■ Task description ■
Give the number of lines in the data that contain "volume", and nothing more.

■ Entries shown ■
——————

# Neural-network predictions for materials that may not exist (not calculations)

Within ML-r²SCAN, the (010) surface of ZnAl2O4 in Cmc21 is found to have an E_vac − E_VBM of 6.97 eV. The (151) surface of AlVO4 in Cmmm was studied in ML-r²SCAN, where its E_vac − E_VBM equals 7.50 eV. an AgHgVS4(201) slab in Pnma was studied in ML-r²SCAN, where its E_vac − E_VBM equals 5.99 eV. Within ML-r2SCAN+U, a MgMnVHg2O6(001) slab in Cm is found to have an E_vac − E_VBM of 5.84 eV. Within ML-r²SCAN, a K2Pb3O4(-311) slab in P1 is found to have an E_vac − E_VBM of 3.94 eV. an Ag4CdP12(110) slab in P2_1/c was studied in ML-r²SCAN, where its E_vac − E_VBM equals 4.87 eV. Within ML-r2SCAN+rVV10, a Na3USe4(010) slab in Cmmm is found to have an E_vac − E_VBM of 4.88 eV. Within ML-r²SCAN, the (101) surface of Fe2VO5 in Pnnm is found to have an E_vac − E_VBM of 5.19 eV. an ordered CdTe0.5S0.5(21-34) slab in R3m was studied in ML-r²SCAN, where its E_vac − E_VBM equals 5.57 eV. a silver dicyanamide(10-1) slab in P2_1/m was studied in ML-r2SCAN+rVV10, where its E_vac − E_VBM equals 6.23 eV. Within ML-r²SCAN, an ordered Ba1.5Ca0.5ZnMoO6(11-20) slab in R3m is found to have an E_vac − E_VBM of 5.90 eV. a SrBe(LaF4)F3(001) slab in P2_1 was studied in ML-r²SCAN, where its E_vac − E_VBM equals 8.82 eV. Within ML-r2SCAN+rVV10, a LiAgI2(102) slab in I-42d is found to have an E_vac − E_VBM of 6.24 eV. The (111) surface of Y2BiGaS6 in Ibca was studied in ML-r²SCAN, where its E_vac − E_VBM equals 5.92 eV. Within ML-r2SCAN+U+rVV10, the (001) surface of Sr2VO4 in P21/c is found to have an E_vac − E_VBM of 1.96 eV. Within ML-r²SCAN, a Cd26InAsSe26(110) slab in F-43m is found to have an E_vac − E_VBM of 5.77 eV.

——————

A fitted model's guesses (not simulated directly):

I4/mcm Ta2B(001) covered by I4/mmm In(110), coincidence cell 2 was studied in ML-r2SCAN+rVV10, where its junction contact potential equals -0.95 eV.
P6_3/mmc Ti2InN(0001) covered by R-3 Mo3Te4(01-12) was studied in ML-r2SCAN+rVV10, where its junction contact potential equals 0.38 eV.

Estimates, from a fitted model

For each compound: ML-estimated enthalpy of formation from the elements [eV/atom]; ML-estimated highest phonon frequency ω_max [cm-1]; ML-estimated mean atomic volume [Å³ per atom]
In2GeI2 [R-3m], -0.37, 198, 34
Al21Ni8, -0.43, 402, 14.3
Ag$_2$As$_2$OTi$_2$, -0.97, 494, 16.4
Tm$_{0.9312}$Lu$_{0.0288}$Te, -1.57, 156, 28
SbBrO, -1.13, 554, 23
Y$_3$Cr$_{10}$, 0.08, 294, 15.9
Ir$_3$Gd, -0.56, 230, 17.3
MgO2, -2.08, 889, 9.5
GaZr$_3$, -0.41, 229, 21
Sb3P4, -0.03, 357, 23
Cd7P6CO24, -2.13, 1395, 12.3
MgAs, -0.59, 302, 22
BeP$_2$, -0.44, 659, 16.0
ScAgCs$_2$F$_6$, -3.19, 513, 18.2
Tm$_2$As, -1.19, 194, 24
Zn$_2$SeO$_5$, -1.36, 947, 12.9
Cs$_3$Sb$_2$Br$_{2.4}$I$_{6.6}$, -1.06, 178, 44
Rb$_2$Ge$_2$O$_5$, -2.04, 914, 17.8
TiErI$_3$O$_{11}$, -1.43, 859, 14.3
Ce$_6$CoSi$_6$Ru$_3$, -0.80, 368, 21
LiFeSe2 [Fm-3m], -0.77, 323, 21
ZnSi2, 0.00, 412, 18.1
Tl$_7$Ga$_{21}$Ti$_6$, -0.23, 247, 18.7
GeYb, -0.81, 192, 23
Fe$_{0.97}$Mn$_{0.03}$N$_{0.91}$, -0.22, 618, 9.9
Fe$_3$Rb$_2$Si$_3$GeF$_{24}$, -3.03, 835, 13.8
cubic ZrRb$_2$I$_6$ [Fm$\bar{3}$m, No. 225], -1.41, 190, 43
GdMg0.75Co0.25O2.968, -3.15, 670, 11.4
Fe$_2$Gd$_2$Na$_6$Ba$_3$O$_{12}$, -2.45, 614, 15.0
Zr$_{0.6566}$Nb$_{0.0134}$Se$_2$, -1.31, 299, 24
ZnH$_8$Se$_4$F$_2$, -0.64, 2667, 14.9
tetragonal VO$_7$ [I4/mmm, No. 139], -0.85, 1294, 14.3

——————

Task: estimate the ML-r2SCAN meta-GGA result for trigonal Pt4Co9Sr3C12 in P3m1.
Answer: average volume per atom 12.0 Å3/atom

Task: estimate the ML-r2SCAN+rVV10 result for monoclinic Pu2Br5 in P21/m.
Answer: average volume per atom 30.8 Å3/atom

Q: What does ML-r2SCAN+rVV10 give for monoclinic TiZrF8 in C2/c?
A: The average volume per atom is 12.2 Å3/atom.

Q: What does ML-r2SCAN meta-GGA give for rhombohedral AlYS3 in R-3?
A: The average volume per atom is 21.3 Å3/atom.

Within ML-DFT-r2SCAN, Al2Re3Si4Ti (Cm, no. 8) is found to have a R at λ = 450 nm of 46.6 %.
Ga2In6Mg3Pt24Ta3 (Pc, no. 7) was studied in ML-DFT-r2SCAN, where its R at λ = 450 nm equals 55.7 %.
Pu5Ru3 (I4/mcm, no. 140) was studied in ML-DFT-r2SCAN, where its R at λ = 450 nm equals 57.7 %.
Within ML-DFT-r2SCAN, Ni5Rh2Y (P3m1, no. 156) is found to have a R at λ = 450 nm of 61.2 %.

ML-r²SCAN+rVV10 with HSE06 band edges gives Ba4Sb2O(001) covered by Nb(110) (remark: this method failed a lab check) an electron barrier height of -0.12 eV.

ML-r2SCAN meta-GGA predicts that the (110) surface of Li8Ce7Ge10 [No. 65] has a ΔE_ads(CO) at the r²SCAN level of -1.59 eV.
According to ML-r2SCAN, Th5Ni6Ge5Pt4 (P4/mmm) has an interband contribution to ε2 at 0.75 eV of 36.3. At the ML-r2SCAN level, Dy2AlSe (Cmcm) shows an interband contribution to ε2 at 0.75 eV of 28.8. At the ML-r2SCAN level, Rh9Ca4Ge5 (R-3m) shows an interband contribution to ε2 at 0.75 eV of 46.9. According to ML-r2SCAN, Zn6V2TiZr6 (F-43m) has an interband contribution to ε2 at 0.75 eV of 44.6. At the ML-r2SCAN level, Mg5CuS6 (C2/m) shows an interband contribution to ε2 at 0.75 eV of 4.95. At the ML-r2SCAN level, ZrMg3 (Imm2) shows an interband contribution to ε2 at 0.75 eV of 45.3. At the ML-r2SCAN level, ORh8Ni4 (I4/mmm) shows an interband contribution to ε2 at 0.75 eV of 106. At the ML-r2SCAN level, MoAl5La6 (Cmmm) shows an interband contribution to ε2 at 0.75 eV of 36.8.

——————

■ Expected answer ■
5